> _Try it_:
In the listing below, locate the line that contains "Ni 4.676 1.653 8.525" and the line that contains "Al 7.02 7.581 16.621". Restate word for word those two lines and every line between them, and nothing else.

^^^^^^^^^^^^^^^^

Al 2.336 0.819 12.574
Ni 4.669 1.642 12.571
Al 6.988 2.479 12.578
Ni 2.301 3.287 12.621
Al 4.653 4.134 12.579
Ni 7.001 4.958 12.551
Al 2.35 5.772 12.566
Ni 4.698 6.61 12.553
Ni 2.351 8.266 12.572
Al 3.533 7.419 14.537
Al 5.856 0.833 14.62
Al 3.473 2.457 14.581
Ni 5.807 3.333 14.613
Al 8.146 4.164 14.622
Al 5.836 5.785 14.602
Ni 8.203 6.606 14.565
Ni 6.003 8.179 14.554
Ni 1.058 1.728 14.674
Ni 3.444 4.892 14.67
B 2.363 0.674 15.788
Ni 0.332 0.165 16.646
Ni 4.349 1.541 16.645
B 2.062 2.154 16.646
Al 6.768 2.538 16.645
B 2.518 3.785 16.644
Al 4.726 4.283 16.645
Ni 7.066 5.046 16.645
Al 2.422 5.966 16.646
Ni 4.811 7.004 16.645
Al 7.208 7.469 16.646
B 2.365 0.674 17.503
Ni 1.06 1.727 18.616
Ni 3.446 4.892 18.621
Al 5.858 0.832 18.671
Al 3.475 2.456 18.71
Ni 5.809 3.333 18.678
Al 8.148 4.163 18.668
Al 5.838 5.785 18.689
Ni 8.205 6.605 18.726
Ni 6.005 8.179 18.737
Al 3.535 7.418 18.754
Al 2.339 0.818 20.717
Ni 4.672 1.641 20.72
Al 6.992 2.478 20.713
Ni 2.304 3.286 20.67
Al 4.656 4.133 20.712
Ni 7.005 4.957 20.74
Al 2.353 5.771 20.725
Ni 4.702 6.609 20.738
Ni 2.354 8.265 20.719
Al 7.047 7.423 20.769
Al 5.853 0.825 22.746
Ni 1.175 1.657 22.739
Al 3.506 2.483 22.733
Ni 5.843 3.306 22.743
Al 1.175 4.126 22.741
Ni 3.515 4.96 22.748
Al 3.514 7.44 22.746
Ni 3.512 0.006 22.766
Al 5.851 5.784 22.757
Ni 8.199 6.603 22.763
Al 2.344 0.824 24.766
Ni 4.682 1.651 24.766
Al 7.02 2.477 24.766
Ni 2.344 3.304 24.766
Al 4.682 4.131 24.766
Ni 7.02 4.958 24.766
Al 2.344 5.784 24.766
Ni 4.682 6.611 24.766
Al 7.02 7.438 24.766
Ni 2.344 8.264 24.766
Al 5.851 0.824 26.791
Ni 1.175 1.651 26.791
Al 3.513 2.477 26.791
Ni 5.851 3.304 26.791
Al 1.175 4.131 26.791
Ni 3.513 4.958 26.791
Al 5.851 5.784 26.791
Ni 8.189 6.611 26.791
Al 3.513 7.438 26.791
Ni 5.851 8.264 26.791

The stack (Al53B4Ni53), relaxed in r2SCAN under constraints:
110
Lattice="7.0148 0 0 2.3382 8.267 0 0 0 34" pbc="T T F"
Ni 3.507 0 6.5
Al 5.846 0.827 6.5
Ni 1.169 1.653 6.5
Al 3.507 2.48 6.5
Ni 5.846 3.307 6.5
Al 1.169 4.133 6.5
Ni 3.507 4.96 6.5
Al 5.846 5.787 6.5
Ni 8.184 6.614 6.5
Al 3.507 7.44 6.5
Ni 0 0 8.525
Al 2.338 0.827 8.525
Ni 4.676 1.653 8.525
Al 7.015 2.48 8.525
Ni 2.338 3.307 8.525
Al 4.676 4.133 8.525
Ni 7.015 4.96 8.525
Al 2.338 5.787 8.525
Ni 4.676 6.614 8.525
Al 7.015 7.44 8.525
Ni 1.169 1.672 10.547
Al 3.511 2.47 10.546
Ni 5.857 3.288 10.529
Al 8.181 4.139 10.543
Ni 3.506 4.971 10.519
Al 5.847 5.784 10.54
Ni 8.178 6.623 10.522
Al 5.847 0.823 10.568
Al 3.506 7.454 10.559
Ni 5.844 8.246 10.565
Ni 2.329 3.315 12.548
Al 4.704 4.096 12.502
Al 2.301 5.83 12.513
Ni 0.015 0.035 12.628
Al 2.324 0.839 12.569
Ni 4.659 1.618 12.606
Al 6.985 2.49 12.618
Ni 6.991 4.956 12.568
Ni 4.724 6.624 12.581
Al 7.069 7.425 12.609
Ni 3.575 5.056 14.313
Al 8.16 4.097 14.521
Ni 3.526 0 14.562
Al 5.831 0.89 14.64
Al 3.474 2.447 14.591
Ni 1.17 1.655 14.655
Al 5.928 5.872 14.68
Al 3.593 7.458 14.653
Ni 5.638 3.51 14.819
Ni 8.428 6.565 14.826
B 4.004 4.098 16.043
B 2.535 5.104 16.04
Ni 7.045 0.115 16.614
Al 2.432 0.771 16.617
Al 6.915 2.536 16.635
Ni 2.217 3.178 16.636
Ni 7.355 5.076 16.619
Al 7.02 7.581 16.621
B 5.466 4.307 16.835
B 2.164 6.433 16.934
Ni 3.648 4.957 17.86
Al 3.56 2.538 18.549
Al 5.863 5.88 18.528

^^^^^^^^^^^^^^^^

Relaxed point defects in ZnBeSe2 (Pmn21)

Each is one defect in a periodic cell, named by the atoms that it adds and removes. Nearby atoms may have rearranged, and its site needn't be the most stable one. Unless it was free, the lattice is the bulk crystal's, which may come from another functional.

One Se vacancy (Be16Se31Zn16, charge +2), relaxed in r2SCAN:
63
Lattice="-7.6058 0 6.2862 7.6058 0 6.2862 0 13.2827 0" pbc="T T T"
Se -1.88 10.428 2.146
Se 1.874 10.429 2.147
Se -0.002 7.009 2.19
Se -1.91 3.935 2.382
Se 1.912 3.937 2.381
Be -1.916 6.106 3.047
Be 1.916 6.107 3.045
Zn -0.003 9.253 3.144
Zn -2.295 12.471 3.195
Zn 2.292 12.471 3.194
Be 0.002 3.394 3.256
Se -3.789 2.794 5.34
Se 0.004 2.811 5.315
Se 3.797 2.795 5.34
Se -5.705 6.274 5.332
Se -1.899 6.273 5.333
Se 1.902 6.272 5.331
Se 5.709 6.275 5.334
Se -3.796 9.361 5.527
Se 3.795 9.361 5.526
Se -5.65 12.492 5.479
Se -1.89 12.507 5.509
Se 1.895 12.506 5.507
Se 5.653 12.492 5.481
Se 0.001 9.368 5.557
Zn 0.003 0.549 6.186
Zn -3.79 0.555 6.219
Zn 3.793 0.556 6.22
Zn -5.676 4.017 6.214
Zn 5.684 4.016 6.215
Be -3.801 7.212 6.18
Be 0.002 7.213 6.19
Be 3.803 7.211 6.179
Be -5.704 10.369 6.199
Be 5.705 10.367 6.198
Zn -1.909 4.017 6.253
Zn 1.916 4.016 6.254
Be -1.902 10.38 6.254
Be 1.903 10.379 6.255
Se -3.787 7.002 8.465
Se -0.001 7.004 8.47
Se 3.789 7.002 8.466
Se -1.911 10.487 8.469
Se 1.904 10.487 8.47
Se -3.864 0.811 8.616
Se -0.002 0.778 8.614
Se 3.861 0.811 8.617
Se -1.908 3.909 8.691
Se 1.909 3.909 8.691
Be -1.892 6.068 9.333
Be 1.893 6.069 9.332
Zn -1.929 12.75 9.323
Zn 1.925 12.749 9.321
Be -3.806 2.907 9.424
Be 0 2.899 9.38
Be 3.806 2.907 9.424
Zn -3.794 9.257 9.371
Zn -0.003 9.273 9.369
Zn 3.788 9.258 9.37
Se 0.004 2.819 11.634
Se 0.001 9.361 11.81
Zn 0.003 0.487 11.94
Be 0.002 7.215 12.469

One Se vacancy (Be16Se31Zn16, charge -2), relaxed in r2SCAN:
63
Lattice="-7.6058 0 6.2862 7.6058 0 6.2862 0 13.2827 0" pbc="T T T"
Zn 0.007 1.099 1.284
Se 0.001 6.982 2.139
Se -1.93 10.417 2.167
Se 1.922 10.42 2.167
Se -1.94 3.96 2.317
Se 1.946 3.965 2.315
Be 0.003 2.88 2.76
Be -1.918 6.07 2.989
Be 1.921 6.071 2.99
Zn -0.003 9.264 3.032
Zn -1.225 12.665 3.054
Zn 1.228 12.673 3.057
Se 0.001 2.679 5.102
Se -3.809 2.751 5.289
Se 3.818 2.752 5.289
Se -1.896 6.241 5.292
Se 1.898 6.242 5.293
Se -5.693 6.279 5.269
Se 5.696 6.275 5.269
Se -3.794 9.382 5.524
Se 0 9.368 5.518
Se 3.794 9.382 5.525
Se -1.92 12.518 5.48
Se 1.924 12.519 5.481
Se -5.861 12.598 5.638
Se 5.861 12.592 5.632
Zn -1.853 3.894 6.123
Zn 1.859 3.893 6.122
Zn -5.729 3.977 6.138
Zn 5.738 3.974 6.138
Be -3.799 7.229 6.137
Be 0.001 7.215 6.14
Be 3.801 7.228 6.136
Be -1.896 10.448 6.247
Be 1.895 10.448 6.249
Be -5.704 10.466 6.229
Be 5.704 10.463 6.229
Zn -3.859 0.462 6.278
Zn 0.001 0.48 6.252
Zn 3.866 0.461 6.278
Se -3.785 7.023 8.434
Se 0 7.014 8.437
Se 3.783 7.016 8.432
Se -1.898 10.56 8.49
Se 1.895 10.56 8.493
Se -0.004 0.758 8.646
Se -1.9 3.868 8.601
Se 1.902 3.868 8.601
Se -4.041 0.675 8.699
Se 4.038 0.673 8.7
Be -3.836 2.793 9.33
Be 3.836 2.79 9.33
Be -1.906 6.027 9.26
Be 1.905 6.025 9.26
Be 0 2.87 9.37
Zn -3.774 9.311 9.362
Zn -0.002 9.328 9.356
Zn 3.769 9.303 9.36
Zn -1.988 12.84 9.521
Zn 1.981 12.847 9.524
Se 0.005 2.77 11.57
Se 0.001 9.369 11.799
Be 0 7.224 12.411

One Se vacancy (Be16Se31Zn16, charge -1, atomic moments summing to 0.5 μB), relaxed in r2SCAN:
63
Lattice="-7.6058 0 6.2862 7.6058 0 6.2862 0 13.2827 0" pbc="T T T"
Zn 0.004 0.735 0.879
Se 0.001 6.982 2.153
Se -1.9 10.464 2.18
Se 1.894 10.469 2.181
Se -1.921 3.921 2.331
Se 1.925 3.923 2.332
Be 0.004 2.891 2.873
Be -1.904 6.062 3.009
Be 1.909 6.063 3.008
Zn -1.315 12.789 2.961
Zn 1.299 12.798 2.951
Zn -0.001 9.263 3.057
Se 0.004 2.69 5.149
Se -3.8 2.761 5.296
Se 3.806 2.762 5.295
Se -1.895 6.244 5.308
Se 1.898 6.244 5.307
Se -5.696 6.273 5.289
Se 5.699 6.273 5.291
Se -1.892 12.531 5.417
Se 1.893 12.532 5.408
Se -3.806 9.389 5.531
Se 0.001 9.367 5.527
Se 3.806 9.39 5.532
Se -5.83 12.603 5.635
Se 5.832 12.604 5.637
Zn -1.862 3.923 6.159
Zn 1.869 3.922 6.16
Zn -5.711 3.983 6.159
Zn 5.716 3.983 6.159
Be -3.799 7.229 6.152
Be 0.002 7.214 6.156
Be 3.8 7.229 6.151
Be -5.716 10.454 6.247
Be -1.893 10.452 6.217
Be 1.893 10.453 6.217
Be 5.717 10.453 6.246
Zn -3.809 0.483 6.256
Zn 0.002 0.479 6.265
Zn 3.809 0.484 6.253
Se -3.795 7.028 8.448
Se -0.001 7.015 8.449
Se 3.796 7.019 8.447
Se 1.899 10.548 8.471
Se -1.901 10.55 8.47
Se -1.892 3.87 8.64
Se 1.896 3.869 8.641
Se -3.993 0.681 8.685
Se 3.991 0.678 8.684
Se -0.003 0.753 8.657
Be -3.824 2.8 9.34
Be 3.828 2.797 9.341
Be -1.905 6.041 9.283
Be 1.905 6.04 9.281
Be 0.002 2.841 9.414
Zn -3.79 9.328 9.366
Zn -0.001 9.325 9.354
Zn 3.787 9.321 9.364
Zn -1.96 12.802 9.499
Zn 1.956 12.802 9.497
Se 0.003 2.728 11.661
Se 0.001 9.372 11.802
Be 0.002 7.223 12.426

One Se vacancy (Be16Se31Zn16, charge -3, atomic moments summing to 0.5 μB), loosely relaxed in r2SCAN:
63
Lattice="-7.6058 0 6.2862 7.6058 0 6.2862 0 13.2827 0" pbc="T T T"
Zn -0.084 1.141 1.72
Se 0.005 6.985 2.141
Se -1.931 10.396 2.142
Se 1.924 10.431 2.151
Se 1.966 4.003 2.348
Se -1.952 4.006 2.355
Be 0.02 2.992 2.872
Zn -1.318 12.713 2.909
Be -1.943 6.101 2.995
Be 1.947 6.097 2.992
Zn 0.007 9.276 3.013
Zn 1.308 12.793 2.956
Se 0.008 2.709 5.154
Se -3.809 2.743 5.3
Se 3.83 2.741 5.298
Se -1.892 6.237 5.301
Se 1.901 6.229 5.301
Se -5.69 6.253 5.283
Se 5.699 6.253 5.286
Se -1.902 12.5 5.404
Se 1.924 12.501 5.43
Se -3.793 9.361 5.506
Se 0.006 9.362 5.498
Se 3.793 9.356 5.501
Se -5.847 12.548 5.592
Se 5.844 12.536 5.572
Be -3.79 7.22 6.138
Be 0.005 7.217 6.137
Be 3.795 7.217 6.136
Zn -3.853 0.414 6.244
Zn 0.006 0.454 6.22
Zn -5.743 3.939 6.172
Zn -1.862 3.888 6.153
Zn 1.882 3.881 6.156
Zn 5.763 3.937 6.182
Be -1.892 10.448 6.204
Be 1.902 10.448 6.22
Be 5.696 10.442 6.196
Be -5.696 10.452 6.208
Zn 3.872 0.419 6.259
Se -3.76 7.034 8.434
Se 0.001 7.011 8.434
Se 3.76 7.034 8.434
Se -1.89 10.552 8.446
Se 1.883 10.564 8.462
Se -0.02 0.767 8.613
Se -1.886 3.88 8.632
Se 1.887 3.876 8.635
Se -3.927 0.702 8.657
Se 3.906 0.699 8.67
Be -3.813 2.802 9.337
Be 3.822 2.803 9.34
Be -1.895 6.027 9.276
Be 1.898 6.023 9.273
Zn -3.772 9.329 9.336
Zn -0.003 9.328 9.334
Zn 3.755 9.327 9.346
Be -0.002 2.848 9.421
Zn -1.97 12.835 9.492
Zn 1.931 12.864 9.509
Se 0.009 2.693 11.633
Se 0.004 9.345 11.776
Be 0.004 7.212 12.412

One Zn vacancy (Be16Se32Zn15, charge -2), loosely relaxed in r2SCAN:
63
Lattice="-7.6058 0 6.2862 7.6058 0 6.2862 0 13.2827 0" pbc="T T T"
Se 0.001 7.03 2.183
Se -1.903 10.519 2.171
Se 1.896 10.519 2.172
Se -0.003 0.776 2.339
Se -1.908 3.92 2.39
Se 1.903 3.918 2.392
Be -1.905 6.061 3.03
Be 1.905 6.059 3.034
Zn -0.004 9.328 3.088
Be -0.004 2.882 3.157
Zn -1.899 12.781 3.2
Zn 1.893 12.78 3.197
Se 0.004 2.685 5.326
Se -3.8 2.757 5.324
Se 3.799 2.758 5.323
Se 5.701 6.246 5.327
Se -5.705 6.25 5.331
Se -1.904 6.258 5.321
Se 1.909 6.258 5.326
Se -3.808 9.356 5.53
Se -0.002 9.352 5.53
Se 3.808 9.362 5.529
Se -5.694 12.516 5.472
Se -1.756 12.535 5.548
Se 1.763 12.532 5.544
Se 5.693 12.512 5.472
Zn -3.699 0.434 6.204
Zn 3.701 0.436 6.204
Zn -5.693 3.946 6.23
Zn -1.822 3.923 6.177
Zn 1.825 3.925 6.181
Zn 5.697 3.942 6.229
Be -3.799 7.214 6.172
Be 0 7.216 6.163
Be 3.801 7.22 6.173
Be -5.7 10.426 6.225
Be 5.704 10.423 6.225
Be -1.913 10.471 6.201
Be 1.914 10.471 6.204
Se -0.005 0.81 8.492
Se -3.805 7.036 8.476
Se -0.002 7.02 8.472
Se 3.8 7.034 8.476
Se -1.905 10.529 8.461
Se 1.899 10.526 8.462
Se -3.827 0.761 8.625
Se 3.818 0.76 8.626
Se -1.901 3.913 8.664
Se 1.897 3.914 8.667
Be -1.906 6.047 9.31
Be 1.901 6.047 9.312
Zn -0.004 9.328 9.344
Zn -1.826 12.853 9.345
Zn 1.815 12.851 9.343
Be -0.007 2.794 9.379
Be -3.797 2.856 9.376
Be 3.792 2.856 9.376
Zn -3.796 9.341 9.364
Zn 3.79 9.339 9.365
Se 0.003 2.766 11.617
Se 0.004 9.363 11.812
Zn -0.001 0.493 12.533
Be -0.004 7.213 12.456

^^^^^^^^^^^^^^^^

> _Answer_:
Ni 4.676 1.653 8.525
Al 7.015 2.48 8.525
Ni 2.338 3.307 8.525
Al 4.676 4.133 8.525
Ni 7.015 4.96 8.525
Al 2.338 5.787 8.525
Ni 4.676 6.614 8.525
Al 7.015 7.44 8.525
Ni 1.169 1.672 10.547
Al 3.511 2.47 10.546
Ni 5.857 3.288 10.529
Al 8.181 4.139 10.543
Ni 3.506 4.971 10.519
Al 5.847 5.784 10.54
Ni 8.178 6.623 10.522
Al 5.847 0.823 10.568
Al 3.506 7.454 10.559
Ni 5.844 8.246 10.565
Ni 2.329 3.315 12.548
Al 4.704 4.096 12.502
Al 2.301 5.83 12.513
Ni 0.015 0.035 12.628
Al 2.324 0.839 12.569
Ni 4.659 1.618 12.606
Al 6.985 2.49 12.618
Ni 6.991 4.956 12.568
Ni 4.724 6.624 12.581
Al 7.069 7.425 12.609
Ni 3.575 5.056 14.313
Al 8.16 4.097 14.521
Ni 3.526 0 14.562
Al 5.831 0.89 14.64
Al 3.474 2.447 14.591
Ni 1.17 1.655 14.655
Al 5.928 5.872 14.68
Al 3.593 7.458 14.653
Ni 5.638 3.51 14.819
Ni 8.428 6.565 14.826
B 4.004 4.098 16.043
B 2.535 5.104 16.04
Ni 7.045 0.115 16.614
Al 2.432 0.771 16.617
Al 6.915 2.536 16.635
Ni 2.217 3.178 16.636
Ni 7.355 5.076 16.619
Al 7.02 7.581 16.621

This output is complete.